Search the records below for "first" and copy every line it turns up in.

==== SUPPLIED RECORDS ====

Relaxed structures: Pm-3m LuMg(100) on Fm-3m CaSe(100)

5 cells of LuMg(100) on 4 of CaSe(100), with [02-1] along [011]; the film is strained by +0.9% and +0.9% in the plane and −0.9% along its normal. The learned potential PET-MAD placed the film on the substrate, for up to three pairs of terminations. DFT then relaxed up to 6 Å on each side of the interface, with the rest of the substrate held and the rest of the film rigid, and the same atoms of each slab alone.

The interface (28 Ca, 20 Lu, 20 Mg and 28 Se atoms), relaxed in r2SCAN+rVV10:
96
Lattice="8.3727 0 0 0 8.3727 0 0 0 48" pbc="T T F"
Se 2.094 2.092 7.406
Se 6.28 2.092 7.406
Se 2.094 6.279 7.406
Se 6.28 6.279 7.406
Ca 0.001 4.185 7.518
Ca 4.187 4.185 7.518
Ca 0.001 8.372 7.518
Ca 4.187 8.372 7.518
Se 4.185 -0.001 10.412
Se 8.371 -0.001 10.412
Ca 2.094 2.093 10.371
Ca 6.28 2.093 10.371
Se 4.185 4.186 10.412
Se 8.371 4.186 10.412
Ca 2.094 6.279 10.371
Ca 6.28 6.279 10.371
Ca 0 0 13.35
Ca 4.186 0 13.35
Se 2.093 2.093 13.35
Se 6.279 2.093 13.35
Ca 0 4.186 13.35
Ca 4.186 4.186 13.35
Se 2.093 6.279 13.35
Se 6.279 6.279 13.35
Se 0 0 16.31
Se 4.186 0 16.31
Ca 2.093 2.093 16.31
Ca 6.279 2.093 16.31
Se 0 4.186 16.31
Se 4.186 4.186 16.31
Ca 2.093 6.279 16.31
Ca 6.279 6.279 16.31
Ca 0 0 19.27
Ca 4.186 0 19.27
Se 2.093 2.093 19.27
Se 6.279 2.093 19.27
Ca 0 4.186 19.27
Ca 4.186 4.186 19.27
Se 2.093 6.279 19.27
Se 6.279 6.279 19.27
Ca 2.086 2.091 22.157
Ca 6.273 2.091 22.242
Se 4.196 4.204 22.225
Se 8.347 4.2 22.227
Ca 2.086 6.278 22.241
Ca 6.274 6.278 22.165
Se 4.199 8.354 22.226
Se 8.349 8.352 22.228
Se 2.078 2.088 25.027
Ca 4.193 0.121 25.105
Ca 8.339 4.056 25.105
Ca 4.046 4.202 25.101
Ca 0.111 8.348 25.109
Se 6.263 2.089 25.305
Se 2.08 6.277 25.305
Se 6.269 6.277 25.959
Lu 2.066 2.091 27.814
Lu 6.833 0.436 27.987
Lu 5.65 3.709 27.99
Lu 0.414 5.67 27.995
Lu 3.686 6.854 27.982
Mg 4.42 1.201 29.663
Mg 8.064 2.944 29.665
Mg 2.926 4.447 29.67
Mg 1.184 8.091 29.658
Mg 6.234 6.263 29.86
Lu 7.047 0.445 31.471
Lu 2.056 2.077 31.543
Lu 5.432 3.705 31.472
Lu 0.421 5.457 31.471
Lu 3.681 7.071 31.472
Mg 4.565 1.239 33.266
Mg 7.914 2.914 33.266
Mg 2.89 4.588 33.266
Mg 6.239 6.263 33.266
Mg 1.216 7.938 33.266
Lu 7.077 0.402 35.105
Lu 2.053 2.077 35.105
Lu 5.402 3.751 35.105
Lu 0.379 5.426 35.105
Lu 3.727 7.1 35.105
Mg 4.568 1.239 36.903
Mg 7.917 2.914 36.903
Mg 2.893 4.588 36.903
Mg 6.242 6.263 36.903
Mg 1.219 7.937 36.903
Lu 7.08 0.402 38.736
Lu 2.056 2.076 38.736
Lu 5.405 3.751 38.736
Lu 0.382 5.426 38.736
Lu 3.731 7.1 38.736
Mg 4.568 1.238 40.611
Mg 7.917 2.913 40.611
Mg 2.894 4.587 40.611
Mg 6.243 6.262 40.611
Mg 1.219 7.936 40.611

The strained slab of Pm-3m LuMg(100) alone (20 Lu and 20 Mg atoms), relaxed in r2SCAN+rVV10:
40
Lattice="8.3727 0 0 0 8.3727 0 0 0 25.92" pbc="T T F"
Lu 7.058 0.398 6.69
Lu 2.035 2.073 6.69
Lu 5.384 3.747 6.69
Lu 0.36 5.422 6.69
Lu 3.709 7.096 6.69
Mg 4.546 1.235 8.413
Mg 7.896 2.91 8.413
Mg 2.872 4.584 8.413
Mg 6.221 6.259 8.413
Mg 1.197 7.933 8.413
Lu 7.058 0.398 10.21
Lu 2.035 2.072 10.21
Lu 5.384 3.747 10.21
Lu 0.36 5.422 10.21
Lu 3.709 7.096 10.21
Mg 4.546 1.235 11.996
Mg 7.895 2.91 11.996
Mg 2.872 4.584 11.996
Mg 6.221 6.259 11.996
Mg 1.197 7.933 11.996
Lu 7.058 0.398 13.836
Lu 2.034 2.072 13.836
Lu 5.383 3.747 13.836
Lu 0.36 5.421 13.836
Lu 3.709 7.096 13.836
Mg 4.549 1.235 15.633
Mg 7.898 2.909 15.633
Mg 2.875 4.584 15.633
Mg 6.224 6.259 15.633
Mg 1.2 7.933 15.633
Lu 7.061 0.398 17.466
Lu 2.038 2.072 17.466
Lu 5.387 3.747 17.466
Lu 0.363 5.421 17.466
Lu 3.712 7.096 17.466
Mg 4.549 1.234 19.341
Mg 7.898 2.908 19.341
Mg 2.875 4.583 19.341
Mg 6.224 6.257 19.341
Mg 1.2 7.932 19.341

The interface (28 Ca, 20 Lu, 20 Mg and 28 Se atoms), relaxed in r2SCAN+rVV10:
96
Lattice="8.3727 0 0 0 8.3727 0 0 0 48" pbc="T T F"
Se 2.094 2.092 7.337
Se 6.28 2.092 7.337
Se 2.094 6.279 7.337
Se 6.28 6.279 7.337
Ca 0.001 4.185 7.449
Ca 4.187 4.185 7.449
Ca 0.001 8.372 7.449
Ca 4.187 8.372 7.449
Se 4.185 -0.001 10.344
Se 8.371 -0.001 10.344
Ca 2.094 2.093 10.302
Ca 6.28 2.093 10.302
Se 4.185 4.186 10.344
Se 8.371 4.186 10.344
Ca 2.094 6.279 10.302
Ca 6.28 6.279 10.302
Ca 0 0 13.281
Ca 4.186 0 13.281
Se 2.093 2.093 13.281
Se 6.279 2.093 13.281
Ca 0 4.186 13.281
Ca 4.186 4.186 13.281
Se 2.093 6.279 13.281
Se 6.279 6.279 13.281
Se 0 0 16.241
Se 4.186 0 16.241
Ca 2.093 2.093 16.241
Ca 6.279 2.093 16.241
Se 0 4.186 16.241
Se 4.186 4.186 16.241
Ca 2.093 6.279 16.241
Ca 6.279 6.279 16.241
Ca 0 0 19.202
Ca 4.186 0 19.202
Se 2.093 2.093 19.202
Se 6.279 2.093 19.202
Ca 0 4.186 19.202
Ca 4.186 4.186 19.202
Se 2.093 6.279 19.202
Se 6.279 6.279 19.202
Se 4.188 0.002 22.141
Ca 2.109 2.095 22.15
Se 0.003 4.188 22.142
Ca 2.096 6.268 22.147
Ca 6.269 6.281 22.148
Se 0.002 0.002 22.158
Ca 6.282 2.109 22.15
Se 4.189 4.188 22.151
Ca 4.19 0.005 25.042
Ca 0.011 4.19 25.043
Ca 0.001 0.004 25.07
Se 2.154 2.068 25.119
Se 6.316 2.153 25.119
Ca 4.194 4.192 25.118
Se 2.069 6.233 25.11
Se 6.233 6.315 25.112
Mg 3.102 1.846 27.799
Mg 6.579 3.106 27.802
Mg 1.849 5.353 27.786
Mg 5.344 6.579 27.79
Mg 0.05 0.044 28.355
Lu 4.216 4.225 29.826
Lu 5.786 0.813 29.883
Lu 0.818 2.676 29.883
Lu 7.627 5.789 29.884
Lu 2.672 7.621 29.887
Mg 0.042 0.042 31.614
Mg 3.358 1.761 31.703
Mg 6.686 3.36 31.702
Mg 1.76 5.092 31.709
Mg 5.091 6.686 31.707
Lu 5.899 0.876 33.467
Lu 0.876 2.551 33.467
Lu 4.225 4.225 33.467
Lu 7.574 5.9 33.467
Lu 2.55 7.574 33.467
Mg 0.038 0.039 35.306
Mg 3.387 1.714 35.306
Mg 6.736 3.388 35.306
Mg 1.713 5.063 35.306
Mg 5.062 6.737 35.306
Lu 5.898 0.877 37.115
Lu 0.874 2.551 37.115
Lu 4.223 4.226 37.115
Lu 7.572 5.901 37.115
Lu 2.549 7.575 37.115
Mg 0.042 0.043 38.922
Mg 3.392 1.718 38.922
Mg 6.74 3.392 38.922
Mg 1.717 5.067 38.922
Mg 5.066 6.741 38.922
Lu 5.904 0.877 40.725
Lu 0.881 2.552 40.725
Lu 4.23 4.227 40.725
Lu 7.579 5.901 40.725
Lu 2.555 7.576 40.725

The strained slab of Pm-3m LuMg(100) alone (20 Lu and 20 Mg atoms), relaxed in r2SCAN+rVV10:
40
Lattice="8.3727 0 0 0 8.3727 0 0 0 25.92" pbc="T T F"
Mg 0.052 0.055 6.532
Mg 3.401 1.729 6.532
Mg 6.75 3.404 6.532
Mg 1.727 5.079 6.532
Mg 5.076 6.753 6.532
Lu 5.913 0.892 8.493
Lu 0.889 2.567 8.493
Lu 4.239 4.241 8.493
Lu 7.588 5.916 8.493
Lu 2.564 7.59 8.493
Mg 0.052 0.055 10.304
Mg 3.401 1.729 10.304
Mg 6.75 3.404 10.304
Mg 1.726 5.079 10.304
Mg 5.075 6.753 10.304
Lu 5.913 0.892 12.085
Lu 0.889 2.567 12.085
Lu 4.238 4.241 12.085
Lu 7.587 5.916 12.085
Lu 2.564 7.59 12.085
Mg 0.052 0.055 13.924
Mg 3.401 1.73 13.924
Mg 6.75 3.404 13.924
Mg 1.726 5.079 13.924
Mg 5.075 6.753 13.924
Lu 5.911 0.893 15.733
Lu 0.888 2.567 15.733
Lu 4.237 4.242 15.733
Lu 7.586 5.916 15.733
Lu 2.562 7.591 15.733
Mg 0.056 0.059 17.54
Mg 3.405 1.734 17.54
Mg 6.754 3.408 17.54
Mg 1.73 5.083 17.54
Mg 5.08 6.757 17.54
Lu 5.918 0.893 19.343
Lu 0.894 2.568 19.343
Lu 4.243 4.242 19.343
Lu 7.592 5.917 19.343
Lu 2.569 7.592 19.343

====
==== SUPPLIED RECORDS ====

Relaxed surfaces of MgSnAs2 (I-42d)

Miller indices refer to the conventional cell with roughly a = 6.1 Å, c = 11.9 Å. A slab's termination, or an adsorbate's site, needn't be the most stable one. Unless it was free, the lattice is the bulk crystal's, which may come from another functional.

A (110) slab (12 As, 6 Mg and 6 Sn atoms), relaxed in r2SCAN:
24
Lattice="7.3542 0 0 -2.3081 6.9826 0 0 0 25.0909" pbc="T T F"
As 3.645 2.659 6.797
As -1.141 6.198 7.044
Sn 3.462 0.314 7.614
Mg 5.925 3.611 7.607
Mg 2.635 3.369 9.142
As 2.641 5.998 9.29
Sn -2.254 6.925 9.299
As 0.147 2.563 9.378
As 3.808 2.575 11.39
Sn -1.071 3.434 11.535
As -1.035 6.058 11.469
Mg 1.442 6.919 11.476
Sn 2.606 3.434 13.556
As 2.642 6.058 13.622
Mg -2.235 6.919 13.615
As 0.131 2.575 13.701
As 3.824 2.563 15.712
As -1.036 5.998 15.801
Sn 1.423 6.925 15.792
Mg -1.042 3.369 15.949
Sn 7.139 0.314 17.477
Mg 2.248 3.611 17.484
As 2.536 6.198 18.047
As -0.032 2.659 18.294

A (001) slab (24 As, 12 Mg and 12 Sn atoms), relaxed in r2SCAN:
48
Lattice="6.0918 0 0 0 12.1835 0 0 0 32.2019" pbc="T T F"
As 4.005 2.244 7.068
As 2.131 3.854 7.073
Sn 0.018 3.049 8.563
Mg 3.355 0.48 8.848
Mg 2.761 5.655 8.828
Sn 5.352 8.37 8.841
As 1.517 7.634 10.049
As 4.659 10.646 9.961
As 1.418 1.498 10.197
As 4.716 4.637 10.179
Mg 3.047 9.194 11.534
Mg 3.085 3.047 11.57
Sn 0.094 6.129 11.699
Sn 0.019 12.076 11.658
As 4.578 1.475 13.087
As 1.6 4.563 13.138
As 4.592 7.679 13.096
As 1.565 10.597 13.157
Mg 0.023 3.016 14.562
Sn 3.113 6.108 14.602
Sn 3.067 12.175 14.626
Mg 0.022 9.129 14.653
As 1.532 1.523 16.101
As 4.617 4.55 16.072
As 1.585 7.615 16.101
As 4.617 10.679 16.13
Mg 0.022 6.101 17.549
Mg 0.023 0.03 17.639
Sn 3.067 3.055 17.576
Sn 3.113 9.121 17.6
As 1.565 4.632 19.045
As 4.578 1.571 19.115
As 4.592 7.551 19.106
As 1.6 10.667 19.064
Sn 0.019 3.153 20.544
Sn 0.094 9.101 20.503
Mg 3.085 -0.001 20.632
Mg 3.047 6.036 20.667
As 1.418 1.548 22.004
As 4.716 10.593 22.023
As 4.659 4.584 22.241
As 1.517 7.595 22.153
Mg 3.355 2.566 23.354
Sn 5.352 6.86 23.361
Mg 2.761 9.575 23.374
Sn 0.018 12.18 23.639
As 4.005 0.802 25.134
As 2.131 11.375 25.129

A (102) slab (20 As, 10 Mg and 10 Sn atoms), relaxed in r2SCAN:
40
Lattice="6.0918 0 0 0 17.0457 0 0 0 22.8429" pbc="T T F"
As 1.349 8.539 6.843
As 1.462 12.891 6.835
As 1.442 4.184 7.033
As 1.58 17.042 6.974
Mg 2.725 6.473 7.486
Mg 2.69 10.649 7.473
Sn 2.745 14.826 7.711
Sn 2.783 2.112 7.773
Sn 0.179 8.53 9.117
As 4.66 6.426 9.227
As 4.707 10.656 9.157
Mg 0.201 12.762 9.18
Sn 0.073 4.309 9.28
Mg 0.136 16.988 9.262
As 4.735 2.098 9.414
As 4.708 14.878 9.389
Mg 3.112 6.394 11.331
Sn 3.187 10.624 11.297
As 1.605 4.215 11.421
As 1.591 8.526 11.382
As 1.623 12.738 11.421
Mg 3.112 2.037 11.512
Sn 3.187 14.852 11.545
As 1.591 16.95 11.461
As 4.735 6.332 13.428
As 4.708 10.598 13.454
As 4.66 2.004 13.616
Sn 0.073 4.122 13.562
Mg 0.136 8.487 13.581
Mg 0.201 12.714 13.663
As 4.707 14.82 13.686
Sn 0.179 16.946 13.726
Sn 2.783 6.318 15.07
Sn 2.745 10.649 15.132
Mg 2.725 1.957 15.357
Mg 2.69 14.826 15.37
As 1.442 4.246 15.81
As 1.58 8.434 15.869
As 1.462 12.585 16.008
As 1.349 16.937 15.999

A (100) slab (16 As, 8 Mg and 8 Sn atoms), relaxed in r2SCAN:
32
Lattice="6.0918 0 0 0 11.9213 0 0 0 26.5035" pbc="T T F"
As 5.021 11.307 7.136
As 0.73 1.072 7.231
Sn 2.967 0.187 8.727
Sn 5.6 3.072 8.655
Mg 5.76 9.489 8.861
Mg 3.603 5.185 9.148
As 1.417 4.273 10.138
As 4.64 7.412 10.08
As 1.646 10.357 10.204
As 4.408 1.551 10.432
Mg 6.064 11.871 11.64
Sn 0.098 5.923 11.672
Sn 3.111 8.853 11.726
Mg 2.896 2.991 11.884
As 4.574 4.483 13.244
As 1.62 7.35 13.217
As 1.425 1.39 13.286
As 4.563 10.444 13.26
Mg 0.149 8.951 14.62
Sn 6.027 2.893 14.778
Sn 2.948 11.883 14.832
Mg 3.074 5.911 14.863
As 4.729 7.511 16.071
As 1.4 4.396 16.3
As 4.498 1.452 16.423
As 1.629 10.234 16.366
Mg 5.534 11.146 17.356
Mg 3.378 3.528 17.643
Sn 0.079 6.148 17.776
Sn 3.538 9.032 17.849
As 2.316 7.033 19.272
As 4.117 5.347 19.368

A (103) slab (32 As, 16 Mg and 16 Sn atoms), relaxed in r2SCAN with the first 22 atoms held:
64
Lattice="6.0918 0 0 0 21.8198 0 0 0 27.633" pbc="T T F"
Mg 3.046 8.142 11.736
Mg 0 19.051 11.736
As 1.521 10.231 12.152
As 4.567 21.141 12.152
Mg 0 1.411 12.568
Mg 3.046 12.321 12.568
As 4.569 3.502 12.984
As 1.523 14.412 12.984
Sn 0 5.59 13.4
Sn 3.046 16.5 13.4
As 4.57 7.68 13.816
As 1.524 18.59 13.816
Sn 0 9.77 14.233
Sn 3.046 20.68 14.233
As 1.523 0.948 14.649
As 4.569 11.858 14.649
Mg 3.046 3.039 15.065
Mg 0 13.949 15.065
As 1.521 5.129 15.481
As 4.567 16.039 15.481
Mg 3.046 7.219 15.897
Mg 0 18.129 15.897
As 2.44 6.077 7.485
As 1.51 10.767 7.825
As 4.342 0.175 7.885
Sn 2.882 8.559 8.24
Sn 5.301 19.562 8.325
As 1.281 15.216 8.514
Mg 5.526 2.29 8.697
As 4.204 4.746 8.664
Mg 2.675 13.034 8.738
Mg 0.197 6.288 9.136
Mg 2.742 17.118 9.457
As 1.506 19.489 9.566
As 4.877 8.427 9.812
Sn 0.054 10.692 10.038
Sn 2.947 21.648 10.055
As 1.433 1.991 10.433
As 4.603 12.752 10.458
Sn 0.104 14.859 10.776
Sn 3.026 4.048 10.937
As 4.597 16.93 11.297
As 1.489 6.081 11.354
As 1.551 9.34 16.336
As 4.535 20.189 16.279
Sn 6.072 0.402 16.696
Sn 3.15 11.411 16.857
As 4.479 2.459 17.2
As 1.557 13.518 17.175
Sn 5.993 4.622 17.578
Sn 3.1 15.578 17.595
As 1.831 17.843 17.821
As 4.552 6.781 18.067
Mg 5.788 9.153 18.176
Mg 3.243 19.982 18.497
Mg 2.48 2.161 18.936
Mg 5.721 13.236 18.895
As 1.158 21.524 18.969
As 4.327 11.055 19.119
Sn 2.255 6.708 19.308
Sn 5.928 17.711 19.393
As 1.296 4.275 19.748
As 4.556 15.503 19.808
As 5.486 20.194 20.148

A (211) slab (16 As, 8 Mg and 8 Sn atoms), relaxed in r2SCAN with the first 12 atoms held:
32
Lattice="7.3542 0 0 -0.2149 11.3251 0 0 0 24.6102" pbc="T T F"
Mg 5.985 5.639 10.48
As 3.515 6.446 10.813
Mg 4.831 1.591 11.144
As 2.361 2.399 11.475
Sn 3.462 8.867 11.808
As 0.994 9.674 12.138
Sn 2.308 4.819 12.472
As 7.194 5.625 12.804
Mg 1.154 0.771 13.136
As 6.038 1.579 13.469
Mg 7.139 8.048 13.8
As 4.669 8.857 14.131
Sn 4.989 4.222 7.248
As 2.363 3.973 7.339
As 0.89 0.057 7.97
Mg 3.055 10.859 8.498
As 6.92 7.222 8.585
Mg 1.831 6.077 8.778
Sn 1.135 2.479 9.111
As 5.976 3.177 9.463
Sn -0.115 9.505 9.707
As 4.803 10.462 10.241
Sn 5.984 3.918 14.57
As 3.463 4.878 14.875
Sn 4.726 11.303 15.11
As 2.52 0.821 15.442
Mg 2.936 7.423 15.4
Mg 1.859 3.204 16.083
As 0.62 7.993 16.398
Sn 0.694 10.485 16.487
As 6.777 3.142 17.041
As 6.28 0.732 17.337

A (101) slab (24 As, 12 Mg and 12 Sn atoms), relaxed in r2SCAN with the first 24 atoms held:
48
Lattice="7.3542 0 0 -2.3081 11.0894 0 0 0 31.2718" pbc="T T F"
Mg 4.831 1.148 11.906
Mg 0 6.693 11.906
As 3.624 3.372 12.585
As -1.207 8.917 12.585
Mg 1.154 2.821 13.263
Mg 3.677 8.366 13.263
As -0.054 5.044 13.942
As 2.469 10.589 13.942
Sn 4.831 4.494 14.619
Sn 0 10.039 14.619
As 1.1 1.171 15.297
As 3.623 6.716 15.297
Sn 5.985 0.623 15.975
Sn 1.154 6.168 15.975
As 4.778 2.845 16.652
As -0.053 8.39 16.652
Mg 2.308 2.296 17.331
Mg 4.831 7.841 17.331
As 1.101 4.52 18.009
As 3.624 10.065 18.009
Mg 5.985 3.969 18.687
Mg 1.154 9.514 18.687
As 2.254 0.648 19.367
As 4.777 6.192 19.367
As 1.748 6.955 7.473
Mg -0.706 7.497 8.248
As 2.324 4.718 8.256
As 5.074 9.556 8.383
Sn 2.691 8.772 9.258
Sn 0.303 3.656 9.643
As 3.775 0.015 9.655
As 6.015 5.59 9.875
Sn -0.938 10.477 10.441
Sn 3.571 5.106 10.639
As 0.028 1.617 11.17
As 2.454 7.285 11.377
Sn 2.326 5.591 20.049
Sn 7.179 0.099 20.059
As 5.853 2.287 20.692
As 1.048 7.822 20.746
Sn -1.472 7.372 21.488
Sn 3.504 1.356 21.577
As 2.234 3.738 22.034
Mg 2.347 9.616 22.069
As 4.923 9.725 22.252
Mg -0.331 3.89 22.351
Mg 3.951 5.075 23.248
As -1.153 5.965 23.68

====

SOLUTION TO THIS TASK |
A (103) slab (32 As, 16 Mg and 16 Sn atoms), relaxed in r2SCAN with the first 22 atoms held:
A (211) slab (16 As, 8 Mg and 8 Sn atoms), relaxed in r2SCAN with the first 12 atoms held:
A (101) slab (24 As, 12 Mg and 12 Sn atoms), relaxed in r2SCAN with the first 24 atoms held:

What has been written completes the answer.